:: WORK TO BE COMPLETED ::
Read the data below. Then repeat all of it exactly.

:: DATA EXTRACT ::

Computed values

1. gas-phase N₂H₄ activation by RhCl(CO)₂ through oxidative addition to yield Rh(NH₂)₂Cl(CO)₂: PBE0-D3(BJ)//ωB97X-D3(BJ) (remark: the same calculation in ωB97M-V missed its lab check on transition metals' reaction enthalpies) ΔH of reaction at 298 K -26.8 kJ/mol
2. gas-phase reaction N2H4 → NH2NH + H: rev-vdW-DF2//PBE0-D3(BJ) (remark: not checked against measurements) molar reaction enthalpy at 298 K 330.3 kJ/mol
3. gas-phase reaction AsH2Cl → AsH + HCl: PBE0-D3(BJ) (remark: not checked against measurements) enthalpy change of the reaction at 298 K 171.3 kJ/mol, reaction entropy change at 298 K, 1 bar 126 J/(mol K)
4. gas-phase reaction WO2Cl → WOCl + O: RPBE//PBE0-D3(BJ) (remark: not checked against measurements) molar reaction enthalpy at 298 K 696.9 kJ/mol
5. the gas-phase abstraction WO2Cl2 + SiH3 → WO2Cl + SiH3Cl: PW6B95-D3(BJ)//ωB97X-D3(BJ) (remark: the same calculation in ωB97M-V missed its lab check on transition metals' reaction enthalpies; strong spin-orbit coupling is left out) ΔH of reaction at 298 K -9.1 kJ/mol
6. gas-phase reaction Hf(CH3)2Cp2 + cyclo[OSiH2OSiH2OSiH2OSiH2] → Hf(OSiH2OSiH2OSiH2OSiH2CH3)(CH3)Cp2, second reactant: a molecular model of a siloxane ring of four Si; surface modeled: silica: r²SCAN-D4//ωB97X-D3(BJ) (remark: not checked against measurements) ΔH of reaction at 298 K -94.6 kJ/mol
7. gas-phase reaction MoI4 → MoI3 + I: ωB97M-V//PBE0-D3(BJ) (remark: not checked against measurements; unsure, as CCSD(T) disagrees) molar reaction enthalpy at 298 K 191.0 kJ/mol
8. protonolysis channel of the gas-phase NbCl₅ + CH₃CH(CH₃)OH reaction leading to Nb(CH₃CH(CH₃)O)Cl₄ + HCl: PBE0-D3(BJ)//ωB97X-D3(BJ) (remark: the same calculation in ωB97M-V missed its lab check on transition metals' reaction enthalpies) ΔH of reaction at 298 K -38.7 kJ/mol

:: RESULT FOR THIS TASK ::
Computed values

1. gas-phase N₂H₄ activation by RhCl(CO)₂ through oxidative addition to yield Rh(NH₂)₂Cl(CO)₂: PBE0-D3(BJ)//ωB97X-D3(BJ) (remark: the same calculation in ωB97M-V missed its lab check on transition metals' reaction enthalpies) ΔH of reaction at 298 K -26.8 kJ/mol
2. gas-phase reaction N2H4 → NH2NH + H: rev-vdW-DF2//PBE0-D3(BJ) (remark: not checked against measurements) molar reaction enthalpy at 298 K 330.3 kJ/mol
3. gas-phase reaction AsH2Cl → AsH + HCl: PBE0-D3(BJ) (remark: not checked against measurements) enthalpy change of the reaction at 298 K 171.3 kJ/mol, reaction entropy change at 298 K, 1 bar 126 J/(mol K)
4. gas-phase reaction WO2Cl → WOCl + O: RPBE//PBE0-D3(BJ) (remark: not checked against measurements) molar reaction enthalpy at 298 K 696.9 kJ/mol
5. the gas-phase abstraction WO2Cl2 + SiH3 → WO2Cl + SiH3Cl: PW6B95-D3(BJ)//ωB97X-D3(BJ) (remark: the same calculation in ωB97M-V missed its lab check on transition metals' reaction enthalpies; strong spin-orbit coupling is left out) ΔH of reaction at 298 K -9.1 kJ/mol
6. gas-phase reaction Hf(CH3)2Cp2 + cyclo[OSiH2OSiH2OSiH2OSiH2] → Hf(OSiH2OSiH2OSiH2OSiH2CH3)(CH3)Cp2, second reactant: a molecular model of a siloxane ring of four Si; surface modeled: silica: r²SCAN-D4//ωB97X-D3(BJ) (remark: not checked against measurements) ΔH of reaction at 298 K -94.6 kJ/mol
7. gas-phase reaction MoI4 → MoI3 + I: ωB97M-V//PBE0-D3(BJ) (remark: not checked against measurements; unsure, as CCSD(T) disagrees) molar reaction enthalpy at 298 K 191.0 kJ/mol
8. protonolysis channel of the gas-phase NbCl₅ + CH₃CH(CH₃)OH reaction leading to Nb(CH₃CH(CH₃)O)Cl₄ + HCl: PBE0-D3(BJ)//ωB97X-D3(BJ) (remark: the same calculation in ωB97M-V missed its lab check on transition metals' reaction enthalpies) ΔH of reaction at 298 K -38.7 kJ/mol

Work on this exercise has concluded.